## What needs to be done
Keep each line of the material that includes "most", and leave out the rest.

## Exercise material

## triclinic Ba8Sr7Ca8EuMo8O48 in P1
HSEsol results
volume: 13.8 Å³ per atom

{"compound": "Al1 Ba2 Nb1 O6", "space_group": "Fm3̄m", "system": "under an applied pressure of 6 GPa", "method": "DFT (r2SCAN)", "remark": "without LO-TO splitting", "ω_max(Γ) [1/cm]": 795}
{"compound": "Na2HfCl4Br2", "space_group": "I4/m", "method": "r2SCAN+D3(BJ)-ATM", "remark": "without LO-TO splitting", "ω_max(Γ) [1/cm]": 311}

--

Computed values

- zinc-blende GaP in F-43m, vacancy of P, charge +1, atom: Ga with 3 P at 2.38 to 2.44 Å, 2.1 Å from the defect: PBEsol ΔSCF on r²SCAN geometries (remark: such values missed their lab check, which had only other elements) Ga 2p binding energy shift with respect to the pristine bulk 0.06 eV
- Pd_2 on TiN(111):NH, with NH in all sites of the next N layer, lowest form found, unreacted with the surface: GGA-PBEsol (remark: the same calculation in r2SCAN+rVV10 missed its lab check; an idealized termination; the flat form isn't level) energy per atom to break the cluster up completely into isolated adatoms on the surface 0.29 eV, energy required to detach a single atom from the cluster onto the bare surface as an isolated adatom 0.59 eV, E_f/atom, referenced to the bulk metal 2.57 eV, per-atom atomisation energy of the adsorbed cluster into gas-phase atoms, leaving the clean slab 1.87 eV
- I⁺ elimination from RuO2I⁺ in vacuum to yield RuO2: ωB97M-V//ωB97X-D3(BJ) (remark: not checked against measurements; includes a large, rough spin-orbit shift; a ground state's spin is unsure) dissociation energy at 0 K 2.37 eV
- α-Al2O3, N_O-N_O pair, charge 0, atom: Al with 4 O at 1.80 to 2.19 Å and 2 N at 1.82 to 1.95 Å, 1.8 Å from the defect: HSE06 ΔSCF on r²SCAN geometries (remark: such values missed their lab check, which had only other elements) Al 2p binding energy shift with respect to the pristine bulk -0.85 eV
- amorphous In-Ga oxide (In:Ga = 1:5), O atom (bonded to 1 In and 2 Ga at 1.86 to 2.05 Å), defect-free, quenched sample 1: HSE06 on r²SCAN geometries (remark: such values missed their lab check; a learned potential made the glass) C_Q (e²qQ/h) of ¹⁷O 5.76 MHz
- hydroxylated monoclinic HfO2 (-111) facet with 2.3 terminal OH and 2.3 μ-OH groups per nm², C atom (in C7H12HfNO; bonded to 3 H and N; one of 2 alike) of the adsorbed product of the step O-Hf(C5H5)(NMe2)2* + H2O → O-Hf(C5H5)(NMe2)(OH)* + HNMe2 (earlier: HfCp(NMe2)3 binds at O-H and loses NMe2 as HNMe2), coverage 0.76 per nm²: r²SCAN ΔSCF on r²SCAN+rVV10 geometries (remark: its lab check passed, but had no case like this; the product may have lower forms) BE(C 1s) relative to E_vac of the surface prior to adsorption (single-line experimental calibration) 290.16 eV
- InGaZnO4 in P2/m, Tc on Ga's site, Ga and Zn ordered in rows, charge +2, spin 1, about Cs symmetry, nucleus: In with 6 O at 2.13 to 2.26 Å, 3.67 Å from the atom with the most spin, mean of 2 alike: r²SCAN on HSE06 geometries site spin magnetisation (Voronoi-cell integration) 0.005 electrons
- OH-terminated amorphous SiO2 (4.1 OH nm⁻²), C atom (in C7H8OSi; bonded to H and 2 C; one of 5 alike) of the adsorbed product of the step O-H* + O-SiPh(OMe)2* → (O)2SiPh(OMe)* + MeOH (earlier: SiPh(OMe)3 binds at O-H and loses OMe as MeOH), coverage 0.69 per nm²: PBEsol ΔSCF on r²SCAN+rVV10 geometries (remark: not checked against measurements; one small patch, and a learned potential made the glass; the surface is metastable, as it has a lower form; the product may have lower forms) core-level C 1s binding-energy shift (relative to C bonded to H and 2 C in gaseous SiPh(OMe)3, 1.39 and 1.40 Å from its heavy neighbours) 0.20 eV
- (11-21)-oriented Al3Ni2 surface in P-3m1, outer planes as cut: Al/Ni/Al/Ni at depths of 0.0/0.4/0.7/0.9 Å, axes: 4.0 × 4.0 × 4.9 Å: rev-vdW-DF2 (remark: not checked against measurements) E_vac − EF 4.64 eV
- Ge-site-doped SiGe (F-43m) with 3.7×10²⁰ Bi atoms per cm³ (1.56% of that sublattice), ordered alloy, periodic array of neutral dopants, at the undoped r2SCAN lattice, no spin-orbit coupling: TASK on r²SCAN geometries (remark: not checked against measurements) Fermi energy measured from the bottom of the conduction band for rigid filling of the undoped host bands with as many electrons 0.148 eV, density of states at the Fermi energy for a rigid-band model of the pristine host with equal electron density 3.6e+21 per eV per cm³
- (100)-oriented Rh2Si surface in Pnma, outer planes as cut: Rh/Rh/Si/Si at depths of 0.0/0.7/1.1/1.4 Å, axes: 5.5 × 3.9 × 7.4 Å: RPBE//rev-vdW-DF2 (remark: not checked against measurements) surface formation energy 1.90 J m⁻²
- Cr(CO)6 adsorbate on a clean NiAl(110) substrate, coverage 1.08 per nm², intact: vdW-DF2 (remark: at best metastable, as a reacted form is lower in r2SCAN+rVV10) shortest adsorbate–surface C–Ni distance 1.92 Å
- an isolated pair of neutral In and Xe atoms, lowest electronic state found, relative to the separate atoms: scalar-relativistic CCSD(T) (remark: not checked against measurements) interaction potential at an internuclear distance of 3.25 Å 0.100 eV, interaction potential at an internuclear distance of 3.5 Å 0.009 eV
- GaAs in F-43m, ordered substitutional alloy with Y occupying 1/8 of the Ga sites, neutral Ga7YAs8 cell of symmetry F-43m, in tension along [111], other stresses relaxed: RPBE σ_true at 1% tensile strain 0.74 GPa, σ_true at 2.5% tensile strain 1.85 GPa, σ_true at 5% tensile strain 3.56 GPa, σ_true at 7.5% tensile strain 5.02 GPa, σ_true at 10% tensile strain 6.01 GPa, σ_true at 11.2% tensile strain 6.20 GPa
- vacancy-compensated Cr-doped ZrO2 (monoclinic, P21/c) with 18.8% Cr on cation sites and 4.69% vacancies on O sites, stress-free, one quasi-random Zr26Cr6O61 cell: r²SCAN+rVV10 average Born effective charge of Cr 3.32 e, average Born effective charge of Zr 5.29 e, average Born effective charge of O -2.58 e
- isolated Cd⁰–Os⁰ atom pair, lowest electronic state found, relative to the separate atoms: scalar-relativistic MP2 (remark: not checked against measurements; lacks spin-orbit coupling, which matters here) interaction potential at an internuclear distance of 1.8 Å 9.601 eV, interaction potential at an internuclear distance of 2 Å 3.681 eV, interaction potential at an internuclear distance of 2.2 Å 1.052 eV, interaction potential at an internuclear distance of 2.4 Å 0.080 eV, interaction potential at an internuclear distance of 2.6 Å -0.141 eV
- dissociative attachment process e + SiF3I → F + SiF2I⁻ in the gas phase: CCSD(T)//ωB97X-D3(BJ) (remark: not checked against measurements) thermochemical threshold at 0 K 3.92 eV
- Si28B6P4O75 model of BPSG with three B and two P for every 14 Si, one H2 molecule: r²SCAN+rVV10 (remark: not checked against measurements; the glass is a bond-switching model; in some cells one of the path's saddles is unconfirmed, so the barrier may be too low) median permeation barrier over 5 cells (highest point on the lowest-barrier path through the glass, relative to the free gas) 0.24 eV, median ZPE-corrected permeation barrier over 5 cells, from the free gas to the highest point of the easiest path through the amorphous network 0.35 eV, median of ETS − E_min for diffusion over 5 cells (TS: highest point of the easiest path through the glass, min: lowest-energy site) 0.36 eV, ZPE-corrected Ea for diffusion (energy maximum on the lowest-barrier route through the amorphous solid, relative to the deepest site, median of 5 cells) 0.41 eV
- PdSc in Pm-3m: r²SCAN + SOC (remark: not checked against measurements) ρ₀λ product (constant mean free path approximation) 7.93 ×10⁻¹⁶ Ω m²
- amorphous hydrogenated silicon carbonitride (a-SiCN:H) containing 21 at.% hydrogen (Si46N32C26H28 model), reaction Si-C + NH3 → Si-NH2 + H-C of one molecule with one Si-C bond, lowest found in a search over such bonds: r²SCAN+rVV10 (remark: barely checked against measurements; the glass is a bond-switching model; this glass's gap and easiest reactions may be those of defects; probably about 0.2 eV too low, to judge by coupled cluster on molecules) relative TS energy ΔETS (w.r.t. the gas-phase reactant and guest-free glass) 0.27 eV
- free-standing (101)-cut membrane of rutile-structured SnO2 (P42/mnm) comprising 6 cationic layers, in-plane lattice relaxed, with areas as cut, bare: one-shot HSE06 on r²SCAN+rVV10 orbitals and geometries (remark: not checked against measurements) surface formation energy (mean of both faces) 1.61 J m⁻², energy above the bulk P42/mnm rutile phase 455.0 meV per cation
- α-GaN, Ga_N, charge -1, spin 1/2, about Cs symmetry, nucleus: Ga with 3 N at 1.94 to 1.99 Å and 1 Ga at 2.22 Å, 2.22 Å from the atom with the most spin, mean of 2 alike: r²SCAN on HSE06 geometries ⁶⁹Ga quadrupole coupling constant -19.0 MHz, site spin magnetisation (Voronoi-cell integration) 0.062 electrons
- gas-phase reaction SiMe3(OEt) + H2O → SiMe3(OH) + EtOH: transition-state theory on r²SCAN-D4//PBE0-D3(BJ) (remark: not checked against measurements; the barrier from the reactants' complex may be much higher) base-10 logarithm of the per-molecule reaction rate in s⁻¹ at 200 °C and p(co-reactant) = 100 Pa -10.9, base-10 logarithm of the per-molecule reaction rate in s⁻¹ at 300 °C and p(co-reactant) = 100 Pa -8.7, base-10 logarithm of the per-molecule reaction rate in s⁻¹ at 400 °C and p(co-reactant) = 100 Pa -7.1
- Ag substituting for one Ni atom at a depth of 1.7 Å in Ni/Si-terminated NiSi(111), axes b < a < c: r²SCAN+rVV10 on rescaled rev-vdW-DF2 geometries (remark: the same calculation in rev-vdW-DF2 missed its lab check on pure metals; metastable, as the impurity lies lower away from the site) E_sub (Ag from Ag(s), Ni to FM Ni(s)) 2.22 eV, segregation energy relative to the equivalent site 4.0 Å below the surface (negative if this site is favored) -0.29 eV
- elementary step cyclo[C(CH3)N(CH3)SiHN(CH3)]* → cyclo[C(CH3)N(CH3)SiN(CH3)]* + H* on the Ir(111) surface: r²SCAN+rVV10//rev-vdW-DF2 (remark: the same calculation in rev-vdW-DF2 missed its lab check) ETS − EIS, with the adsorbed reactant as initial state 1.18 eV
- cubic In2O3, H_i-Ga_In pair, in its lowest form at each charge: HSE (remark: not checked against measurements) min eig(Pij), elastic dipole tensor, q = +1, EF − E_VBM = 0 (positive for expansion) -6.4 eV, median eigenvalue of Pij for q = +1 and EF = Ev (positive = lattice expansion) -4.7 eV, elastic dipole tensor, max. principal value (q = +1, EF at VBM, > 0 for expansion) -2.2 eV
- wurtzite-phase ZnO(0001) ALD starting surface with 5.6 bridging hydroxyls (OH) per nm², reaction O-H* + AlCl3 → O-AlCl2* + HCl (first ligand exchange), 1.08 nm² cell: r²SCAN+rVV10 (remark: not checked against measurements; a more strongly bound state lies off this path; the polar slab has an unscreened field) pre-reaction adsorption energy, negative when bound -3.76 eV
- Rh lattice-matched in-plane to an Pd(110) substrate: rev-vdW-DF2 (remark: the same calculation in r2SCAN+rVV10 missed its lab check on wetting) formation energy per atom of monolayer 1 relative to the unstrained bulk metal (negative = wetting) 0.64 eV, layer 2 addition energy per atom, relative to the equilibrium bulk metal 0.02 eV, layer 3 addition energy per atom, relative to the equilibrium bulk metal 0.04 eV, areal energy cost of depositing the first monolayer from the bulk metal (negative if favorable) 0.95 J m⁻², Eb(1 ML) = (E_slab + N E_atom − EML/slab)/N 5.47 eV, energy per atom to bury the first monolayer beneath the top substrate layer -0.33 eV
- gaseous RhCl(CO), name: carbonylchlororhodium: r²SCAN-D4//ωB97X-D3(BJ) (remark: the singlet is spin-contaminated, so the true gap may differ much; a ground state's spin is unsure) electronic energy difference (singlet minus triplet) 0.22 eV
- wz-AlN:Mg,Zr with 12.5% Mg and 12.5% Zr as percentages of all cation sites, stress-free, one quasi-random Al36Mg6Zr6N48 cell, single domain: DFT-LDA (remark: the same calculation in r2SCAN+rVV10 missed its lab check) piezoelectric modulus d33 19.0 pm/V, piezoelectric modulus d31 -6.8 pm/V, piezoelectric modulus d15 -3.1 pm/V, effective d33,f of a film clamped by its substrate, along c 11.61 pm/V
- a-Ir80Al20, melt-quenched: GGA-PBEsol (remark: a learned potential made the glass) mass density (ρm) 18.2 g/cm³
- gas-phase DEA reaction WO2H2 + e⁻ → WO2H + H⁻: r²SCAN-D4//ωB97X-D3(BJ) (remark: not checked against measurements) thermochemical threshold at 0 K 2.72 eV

## Solution for this problem
- InGaZnO4 in P2/m, Tc on Ga's site, Ga and Zn ordered in rows, charge +2, spin 1, about Cs symmetry, nucleus: In with 6 O at 2.13 to 2.26 Å, 3.67 Å from the atom with the most spin, mean of 2 alike: r²SCAN on HSE06 geometries site spin magnetisation (Voronoi-cell integration) 0.005 electrons
- α-GaN, Ga_N, charge -1, spin 1/2, about Cs symmetry, nucleus: Ga with 3 N at 1.94 to 1.99 Å and 1 Ga at 2.22 Å, 2.22 Å from the atom with the most spin, mean of 2 alike: r²SCAN on HSE06 geometries ⁶⁹Ga quadrupole coupling constant -19.0 MHz, site spin magnetisation (Voronoi-cell integration) 0.062 electrons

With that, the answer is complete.